INSTRUCTIONS FOR THE TASK ->
Copy out every entry precisely.

DATASET EXCERPTS ->

<<<<

* Sn2PdTl2Cs2Te9 (P4/mbm, no. 127): r²SCAN+rVV10 density 6.40 g/cm³, energy above competing phases 22 meV/atom, cohesive energy 3.01 eV/atom
* BaSbO3 (I4/m, no. 87): r2SCAN density 6.68 g/cm³, energy above competing phases 69 meV/atom, cohesive energy 4.82 eV/atom
* Pt2PdCuO7 (Cmmm, no. 65): r²SCAN+U density 8.30 g/cm³, energy above competing phases 84 meV/atom
* Al2CaC2 (Pnma, no. 62): r2SCAN density 3.11 g/cm³, energy above competing phases 90 meV/atom, cohesive energy 5.16 eV/atom
* simple cubic As: rev-vdW-DF2 density 6.16 g/cm³, states at Fermi level 0.434 per eV per atom; vs measured: As (grey α, R-3m): density = 5.778 g/cm³ (298 K)
* TaTi2HfN4 (P-3m1, no. 164): r2SCAN density 10.30 g/cm³, energy above competing phases 61 meV/atom, cohesive energy 7.08 eV/atom, states at Fermi level 0.25 per eV per atom
* Ir3Rh2AgSb4Te2Se6 (P3, no. 143): r²SCAN+rVV10 density 9.34 g/cm³, energy above competing phases 51 meV/atom, cohesive energy 4.33 eV/atom, states at Fermi level 0.18 per eV per atom
* YCuPO (P4/nmm): r2SCAN density 5.42 g/cm³, energy above competing phases 49 meV/atom, cohesive energy 5.50 eV/atom, states at Fermi level 0.34 per eV per atom
* Ga3Fe2N5 (Cmc21, no. 36): r2SCAN density 5.69 g/cm³, energy above competing phases 65 meV/atom, cohesive energy 4.57 eV/atom
* HgPdTe (Pnma): r2SCAN density 9.58 g/cm³, energy above competing phases 121 meV/atom, cohesive energy 2.44 eV/atom, states at Fermi level 0.31 per eV per atom
* Ni(ClO3)2 (P21): r²SCAN+U density 3.04 g/cm³, energy above competing phases 72 meV/atom
* Mo2Si (Fddd, no. 70): r2SCAN density 8.44 g/cm³, cohesive energy 5.64 eV/atom, states at Fermi level 0.522 per eV per atom
* ThZrSe6 (Pm): r²SCAN+rVV10 density 6.21 g/cm³, energy above competing phases 50 meV/atom, cohesive energy 4.93 eV/atom
* MgAg2SiSe4 (I-4, no. 82): r2SCAN density 4.84 g/cm³, energy above competing phases 16 meV/atom, cohesive energy 3.40 eV/atom
* Nb3GdO6 (P6322, no. 182): r2SCAN density 6.80 g/cm³, energy above competing phases -26 meV/atom, cohesive energy 7.00 eV/atom
* Cs2Bi2V2MoO12 (Cc): r2SCAN density 5.15 g/cm³, energy above competing phases 23 meV/atom, cohesive energy 5.05 eV/atom
* LiTiO(PO4) (Pnma): r2SCAN density 3.23 g/cm³, energy above competing phases -11 meV/atom, cohesive energy 5.82 eV/atom
* Y4C3 (I-43d, no. 220): r2SCAN density 5.32 g/cm³, energy above competing phases 52 meV/atom, cohesive energy 6.01 eV/atom
* SnInPt6 (P4/mmm, no. 123): PBEsol density 18.24 g/cm³, energy above competing phases -3 meV/atom, states at Fermi level 0.54 per eV per atom
* V3ZnMgPb2KO12 (I41/a, no. 88): r²SCAN+U density 5.56 g/cm³, energy above competing phases 7 meV/atom
* InSbS3 (P21/m, no. 11): r²SCAN+rVV10 density 4.15 g/cm³, energy above competing phases 35 meV/atom, cohesive energy 3.46 eV/atom
* cation-ordered rock-salt NbLi3O4: r²SCAN+rVV10 density 4.03 g/cm³, energy above competing phases -39 meV/atom, cohesive energy 5.54 eV/atom
* Cr2F5 (C2/c, no. 15): r²SCAN+U density 3.70 g/cm³, energy above competing phases 10 meV/atom
* BaBO3 (Pnma, no. 62): r2SCAN density 4.11 g/cm³, energy above competing phases 122 meV/atom, cohesive energy 5.91 eV/atom
* UNaF4 (P3, no. 143): r²SCAN+U density 6.76 g/cm³, energy above competing phases 4 meV/atom
* In4NiEu (Cmcm, no. 63): r2SCAN density 8.17 g/cm³, energy above competing phases -8 meV/atom, cohesive energy 3.17 eV/atom, states at Fermi level 0.39 per eV per atom
* TaAl3Ga2SrO11 (P63mc, no. 186): r2SCAN density 5.87 g/cm³, cohesive energy 6.15 eV/atom
* Sc2Zn2O5 (R3m, no. 160): r2SCAN density 4.55 g/cm³, energy above competing phases 106 meV/atom, cohesive energy 5.57 eV/atom
* ordered Sn0.5Ge0.125Si0.375 (P-43m, no. 215): r2SCAN density 4.75 g/cm³, energy above competing phases 120 meV/atom, cohesive energy 3.75 eV/atom
* Ta6BeMg2O11 (P3m1, no. 156): r2SCAN density 9.70 g/cm³, energy above competing phases 69 meV/atom, cohesive energy 6.92 eV/atom
* Ag3Ge (Pmma, no. 51), NSP calculation: r2SCAN density 8.67 g/cm³, cohesive energy 3.02 eV/atom, states at Fermi level 0.282 per eV per atom
* SnBi2S4 (R-3m, no. 166): r²SCAN+rVV10 density 6.09 g/cm³, energy above competing phases 49 meV/atom, cohesive energy 3.40 eV/atom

>>>>

WRITTEN RESPONSE ->
* Sn2PdTl2Cs2Te9 (P4/mbm, no. 127): r²SCAN+rVV10 density 6.40 g/cm³, energy above competing phases 22 meV/atom, cohesive energy 3.01 eV/atom
* BaSbO3 (I4/m, no. 87): r2SCAN density 6.68 g/cm³, energy above competing phases 69 meV/atom, cohesive energy 4.82 eV/atom
* Pt2PdCuO7 (Cmmm, no. 65): r²SCAN+U density 8.30 g/cm³, energy above competing phases 84 meV/atom
* Al2CaC2 (Pnma, no. 62): r2SCAN density 3.11 g/cm³, energy above competing phases 90 meV/atom, cohesive energy 5.16 eV/atom
* simple cubic As: rev-vdW-DF2 density 6.16 g/cm³, states at Fermi level 0.434 per eV per atom; vs measured: As (grey α, R-3m): density = 5.778 g/cm³ (298 K)
* TaTi2HfN4 (P-3m1, no. 164): r2SCAN density 10.30 g/cm³, energy above competing phases 61 meV/atom, cohesive energy 7.08 eV/atom, states at Fermi level 0.25 per eV per atom
* Ir3Rh2AgSb4Te2Se6 (P3, no. 143): r²SCAN+rVV10 density 9.34 g/cm³, energy above competing phases 51 meV/atom, cohesive energy 4.33 eV/atom, states at Fermi level 0.18 per eV per atom
* YCuPO (P4/nmm): r2SCAN density 5.42 g/cm³, energy above competing phases 49 meV/atom, cohesive energy 5.50 eV/atom, states at Fermi level 0.34 per eV per atom
* Ga3Fe2N5 (Cmc21, no. 36): r2SCAN density 5.69 g/cm³, energy above competing phases 65 meV/atom, cohesive energy 4.57 eV/atom
* HgPdTe (Pnma): r2SCAN density 9.58 g/cm³, energy above competing phases 121 meV/atom, cohesive energy 2.44 eV/atom, states at Fermi level 0.31 per eV per atom
* Ni(ClO3)2 (P21): r²SCAN+U density 3.04 g/cm³, energy above competing phases 72 meV/atom
* Mo2Si (Fddd, no. 70): r2SCAN density 8.44 g/cm³, cohesive energy 5.64 eV/atom, states at Fermi level 0.522 per eV per atom
* ThZrSe6 (Pm): r²SCAN+rVV10 density 6.21 g/cm³, energy above competing phases 50 meV/atom, cohesive energy 4.93 eV/atom
* MgAg2SiSe4 (I-4, no. 82): r2SCAN density 4.84 g/cm³, energy above competing phases 16 meV/atom, cohesive energy 3.40 eV/atom
* Nb3GdO6 (P6322, no. 182): r2SCAN density 6.80 g/cm³, energy above competing phases -26 meV/atom, cohesive energy 7.00 eV/atom
* Cs2Bi2V2MoO12 (Cc): r2SCAN density 5.15 g/cm³, energy above competing phases 23 meV/atom, cohesive energy 5.05 eV/atom
* LiTiO(PO4) (Pnma): r2SCAN density 3.23 g/cm³, energy above competing phases -11 meV/atom, cohesive energy 5.82 eV/atom
* Y4C3 (I-43d, no. 220): r2SCAN density 5.32 g/cm³, energy above competing phases 52 meV/atom, cohesive energy 6.01 eV/atom
* SnInPt6 (P4/mmm, no. 123): PBEsol density 18.24 g/cm³, energy above competing phases -3 meV/atom, states at Fermi level 0.54 per eV per atom
* V3ZnMgPb2KO12 (I41/a, no. 88): r²SCAN+U density 5.56 g/cm³, energy above competing phases 7 meV/atom
* InSbS3 (P21/m, no. 11): r²SCAN+rVV10 density 4.15 g/cm³, energy above competing phases 35 meV/atom, cohesive energy 3.46 eV/atom
* cation-ordered rock-salt NbLi3O4: r²SCAN+rVV10 density 4.03 g/cm³, energy above competing phases -39 meV/atom, cohesive energy 5.54 eV/atom
* Cr2F5 (C2/c, no. 15): r²SCAN+U density 3.70 g/cm³, energy above competing phases 10 meV/atom
* BaBO3 (Pnma, no. 62): r2SCAN density 4.11 g/cm³, energy above competing phases 122 meV/atom, cohesive energy 5.91 eV/atom
* UNaF4 (P3, no. 143): r²SCAN+U density 6.76 g/cm³, energy above competing phases 4 meV/atom
* In4NiEu (Cmcm, no. 63): r2SCAN density 8.17 g/cm³, energy above competing phases -8 meV/atom, cohesive energy 3.17 eV/atom, states at Fermi level 0.39 per eV per atom
* TaAl3Ga2SrO11 (P63mc, no. 186): r2SCAN density 5.87 g/cm³, cohesive energy 6.15 eV/atom
* Sc2Zn2O5 (R3m, no. 160): r2SCAN density 4.55 g/cm³, energy above competing phases 106 meV/atom, cohesive energy 5.57 eV/atom
* ordered Sn0.5Ge0.125Si0.375 (P-43m, no. 215): r2SCAN density 4.75 g/cm³, energy above competing phases 120 meV/atom, cohesive energy 3.75 eV/atom
* Ta6BeMg2O11 (P3m1, no. 156): r2SCAN density 9.70 g/cm³, energy above competing phases 69 meV/atom, cohesive energy 6.92 eV/atom
* Ag3Ge (Pmma, no. 51), NSP calculation: r2SCAN density 8.67 g/cm³, cohesive energy 3.02 eV/atom, states at Fermi level 0.282 per eV per atom
* SnBi2S4 (R-3m, no. 166): r²SCAN+rVV10 density 6.09 g/cm³, energy above competing phases 49 meV/atom, cohesive energy 3.40 eV/atom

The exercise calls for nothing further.